Task objective
Lines containing "lowest" should be pulled from the material below.

The records
________

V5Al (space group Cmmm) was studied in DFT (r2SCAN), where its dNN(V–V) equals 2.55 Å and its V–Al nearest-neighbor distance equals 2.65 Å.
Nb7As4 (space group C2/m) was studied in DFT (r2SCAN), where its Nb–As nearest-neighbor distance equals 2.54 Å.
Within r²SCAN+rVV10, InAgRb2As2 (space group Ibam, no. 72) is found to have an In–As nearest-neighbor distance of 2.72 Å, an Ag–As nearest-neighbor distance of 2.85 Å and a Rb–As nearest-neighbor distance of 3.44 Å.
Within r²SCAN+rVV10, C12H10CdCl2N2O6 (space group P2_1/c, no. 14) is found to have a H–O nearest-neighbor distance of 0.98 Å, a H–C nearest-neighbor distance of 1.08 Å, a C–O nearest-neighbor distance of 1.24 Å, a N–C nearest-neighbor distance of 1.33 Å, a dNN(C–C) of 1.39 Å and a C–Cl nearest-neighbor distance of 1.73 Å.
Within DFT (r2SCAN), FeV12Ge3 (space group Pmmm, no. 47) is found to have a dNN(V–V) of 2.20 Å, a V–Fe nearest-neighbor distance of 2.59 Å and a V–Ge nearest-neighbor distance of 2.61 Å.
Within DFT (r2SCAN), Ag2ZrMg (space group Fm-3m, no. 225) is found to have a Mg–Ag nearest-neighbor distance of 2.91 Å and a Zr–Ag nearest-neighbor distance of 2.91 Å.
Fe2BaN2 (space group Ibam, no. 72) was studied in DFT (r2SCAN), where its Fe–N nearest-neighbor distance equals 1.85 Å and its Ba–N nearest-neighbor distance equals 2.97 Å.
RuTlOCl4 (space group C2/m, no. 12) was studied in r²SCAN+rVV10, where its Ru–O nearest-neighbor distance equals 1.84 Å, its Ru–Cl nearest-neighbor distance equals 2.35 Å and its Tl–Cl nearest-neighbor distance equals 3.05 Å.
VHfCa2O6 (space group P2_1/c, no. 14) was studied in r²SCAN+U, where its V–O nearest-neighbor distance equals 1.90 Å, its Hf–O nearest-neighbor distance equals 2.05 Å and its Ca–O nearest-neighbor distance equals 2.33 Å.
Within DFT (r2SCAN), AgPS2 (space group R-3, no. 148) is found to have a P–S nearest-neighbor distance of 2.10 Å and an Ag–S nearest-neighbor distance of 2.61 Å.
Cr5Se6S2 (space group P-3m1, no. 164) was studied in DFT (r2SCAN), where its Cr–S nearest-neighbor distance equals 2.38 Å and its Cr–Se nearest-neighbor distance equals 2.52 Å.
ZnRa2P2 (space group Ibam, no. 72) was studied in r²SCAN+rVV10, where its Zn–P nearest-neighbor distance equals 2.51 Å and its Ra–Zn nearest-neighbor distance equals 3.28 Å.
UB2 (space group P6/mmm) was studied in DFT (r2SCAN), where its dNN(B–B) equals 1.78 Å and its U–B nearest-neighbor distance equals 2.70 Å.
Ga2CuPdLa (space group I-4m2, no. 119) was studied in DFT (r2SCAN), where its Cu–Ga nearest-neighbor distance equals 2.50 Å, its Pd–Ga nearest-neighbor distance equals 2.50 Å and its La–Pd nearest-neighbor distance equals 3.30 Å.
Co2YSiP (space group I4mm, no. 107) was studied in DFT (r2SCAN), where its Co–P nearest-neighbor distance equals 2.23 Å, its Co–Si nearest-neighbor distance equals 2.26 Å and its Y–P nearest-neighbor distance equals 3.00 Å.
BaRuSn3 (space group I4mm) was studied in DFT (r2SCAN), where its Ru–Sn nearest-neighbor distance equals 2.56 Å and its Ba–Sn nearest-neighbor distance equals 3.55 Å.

________

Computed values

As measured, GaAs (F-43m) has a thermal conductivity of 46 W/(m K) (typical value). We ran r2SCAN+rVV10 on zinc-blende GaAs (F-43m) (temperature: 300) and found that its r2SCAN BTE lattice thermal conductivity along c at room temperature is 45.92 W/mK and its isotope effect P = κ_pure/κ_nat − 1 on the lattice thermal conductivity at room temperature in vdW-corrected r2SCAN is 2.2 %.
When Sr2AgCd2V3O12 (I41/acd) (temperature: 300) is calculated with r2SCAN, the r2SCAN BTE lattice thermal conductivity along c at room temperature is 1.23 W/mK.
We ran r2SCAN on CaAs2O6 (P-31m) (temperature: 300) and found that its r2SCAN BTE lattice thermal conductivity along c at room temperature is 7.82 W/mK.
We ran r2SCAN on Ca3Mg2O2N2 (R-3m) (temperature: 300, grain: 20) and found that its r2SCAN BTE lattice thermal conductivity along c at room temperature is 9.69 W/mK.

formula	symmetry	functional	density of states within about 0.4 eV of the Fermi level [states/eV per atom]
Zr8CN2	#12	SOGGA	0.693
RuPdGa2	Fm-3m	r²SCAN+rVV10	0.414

________

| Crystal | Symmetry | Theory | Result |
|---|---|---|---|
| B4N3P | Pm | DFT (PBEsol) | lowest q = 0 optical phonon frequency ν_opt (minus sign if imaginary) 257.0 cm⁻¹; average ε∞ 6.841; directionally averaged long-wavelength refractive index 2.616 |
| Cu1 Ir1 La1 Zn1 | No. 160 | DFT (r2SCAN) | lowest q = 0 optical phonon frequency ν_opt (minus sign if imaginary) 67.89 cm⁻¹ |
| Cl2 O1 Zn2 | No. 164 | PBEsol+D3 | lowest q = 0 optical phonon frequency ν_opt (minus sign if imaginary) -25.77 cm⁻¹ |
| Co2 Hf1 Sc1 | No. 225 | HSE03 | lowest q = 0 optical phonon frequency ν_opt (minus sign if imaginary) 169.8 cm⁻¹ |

________

Solution
| B4N3P | Pm | DFT (PBEsol) | lowest q = 0 optical phonon frequency ν_opt (minus sign if imaginary) 257.0 cm⁻¹; average ε∞ 6.841; directionally averaged long-wavelength refractive index 2.616 |
| Cu1 Ir1 La1 Zn1 | No. 160 | DFT (r2SCAN) | lowest q = 0 optical phonon frequency ν_opt (minus sign if imaginary) 67.89 cm⁻¹ |
| Cl2 O1 Zn2 | No. 164 | PBEsol+D3 | lowest q = 0 optical phonon frequency ν_opt (minus sign if imaginary) -25.77 cm⁻¹ |
| Co2 Hf1 Sc1 | No. 225 | HSE03 | lowest q = 0 optical phonon frequency ν_opt (minus sign if imaginary) 169.8 cm⁻¹ |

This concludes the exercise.